▸ **Problem description**
Using the records below, write out again exactly the lines that begin at the line containing "Simulation summary" and end at the line containing "ZnCd5S2Te4; P3m1, no.", and no other lines.

▸ **Records from a collection**
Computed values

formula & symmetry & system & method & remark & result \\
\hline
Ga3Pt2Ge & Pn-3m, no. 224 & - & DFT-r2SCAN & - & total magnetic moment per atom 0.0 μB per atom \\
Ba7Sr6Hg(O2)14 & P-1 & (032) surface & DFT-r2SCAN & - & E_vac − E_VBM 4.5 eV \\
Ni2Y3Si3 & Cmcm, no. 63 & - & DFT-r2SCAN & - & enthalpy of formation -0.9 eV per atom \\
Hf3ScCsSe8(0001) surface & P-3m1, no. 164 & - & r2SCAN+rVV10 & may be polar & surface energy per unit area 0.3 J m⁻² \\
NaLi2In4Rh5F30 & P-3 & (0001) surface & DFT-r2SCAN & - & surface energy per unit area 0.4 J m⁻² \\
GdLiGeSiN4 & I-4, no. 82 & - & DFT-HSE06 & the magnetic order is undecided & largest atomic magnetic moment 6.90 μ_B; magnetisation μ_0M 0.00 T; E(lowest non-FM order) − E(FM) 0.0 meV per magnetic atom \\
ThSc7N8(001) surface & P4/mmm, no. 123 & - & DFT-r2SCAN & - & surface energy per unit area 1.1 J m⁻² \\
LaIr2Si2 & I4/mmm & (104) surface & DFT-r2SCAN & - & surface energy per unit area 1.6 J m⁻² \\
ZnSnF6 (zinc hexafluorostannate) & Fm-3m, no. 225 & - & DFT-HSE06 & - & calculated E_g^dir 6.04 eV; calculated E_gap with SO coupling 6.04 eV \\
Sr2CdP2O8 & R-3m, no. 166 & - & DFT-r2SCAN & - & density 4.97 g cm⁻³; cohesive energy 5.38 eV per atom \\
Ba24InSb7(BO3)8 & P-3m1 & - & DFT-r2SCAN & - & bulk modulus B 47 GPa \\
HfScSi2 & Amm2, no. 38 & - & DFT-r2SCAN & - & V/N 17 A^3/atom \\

* * *

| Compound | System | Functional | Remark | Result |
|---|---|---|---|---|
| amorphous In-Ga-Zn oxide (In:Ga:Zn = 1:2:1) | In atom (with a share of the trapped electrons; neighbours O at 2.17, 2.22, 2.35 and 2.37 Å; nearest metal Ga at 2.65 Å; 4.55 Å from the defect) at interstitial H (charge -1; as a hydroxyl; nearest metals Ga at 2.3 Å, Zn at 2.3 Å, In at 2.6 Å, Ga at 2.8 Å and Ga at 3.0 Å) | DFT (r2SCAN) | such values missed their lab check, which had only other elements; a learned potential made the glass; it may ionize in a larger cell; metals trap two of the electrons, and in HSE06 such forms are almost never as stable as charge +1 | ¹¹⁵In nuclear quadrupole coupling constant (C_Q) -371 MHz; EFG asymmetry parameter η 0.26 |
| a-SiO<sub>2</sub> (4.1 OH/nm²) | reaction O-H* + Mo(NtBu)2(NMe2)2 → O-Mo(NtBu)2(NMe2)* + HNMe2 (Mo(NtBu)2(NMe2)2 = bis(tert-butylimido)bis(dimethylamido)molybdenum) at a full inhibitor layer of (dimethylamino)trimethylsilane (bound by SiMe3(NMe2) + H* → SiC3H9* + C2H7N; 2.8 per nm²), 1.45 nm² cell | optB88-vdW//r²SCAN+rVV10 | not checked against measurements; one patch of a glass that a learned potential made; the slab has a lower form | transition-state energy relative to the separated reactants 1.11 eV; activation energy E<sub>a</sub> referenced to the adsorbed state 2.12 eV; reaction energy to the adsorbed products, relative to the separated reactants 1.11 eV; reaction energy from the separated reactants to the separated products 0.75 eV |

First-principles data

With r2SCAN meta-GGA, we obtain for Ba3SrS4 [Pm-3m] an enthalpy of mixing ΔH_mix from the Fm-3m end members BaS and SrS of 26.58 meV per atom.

* * *

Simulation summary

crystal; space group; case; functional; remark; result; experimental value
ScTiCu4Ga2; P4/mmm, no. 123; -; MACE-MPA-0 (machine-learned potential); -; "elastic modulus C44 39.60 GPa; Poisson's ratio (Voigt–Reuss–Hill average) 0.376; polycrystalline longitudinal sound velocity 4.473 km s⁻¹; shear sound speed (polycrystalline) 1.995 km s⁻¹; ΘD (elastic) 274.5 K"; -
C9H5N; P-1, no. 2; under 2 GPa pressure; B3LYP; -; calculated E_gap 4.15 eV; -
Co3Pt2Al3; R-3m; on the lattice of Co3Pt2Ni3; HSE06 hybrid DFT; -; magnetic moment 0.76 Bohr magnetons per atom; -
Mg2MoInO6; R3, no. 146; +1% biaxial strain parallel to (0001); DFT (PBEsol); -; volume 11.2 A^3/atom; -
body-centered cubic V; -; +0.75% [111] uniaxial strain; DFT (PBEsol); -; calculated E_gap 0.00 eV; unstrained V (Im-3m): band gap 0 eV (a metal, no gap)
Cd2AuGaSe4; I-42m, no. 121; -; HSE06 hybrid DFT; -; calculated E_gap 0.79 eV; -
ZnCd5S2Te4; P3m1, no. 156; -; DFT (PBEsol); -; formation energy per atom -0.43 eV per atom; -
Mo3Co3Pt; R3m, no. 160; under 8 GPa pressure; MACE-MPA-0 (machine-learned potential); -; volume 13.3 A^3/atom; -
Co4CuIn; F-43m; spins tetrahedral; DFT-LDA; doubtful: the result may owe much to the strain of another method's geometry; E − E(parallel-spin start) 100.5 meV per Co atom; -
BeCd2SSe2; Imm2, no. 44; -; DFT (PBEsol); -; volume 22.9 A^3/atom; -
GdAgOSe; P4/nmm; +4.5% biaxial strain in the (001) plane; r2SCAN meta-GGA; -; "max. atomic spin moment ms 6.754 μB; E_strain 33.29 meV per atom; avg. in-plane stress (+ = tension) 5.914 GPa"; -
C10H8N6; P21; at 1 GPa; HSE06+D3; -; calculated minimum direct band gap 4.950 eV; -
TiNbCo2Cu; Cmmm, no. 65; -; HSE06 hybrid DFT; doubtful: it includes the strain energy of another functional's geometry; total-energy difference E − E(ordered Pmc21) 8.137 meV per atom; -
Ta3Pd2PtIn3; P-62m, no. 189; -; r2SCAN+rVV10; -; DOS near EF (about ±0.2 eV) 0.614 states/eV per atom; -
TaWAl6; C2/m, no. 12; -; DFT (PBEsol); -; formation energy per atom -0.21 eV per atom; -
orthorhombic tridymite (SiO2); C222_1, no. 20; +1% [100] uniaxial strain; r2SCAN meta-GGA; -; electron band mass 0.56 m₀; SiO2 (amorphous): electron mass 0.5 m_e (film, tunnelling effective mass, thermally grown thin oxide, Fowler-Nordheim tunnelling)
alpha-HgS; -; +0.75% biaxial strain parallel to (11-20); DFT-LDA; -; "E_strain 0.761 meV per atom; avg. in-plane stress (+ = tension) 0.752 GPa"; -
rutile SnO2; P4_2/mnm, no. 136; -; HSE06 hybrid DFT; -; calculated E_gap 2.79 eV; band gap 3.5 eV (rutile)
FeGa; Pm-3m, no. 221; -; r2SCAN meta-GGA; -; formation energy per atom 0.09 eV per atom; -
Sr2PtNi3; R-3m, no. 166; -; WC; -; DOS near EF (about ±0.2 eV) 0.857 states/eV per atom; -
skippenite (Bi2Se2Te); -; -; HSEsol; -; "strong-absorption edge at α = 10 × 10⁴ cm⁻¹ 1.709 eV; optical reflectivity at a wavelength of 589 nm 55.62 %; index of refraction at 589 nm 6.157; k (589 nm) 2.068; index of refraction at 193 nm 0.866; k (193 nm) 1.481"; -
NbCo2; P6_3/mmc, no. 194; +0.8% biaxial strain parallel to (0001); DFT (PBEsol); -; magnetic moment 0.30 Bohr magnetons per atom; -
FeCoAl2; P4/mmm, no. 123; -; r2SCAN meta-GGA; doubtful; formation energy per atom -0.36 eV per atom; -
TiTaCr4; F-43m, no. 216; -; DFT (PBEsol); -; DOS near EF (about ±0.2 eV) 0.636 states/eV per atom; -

▸ **Task response**
Simulation summary

crystal; space group; case; functional; remark; result; experimental value
ScTiCu4Ga2; P4/mmm, no. 123; -; MACE-MPA-0 (machine-learned potential); -; "elastic modulus C44 39.60 GPa; Poisson's ratio (Voigt–Reuss–Hill average) 0.376; polycrystalline longitudinal sound velocity 4.473 km s⁻¹; shear sound speed (polycrystalline) 1.995 km s⁻¹; ΘD (elastic) 274.5 K"; -
C9H5N; P-1, no. 2; under 2 GPa pressure; B3LYP; -; calculated E_gap 4.15 eV; -
Co3Pt2Al3; R-3m; on the lattice of Co3Pt2Ni3; HSE06 hybrid DFT; -; magnetic moment 0.76 Bohr magnetons per atom; -
Mg2MoInO6; R3, no. 146; +1% biaxial strain parallel to (0001); DFT (PBEsol); -; volume 11.2 A^3/atom; -
body-centered cubic V; -; +0.75% [111] uniaxial strain; DFT (PBEsol); -; calculated E_gap 0.00 eV; unstrained V (Im-3m): band gap 0 eV (a metal, no gap)
Cd2AuGaSe4; I-42m, no. 121; -; HSE06 hybrid DFT; -; calculated E_gap 0.79 eV; -
ZnCd5S2Te4; P3m1, no. 156; -; DFT (PBEsol); -; formation energy per atom -0.43 eV per atom; -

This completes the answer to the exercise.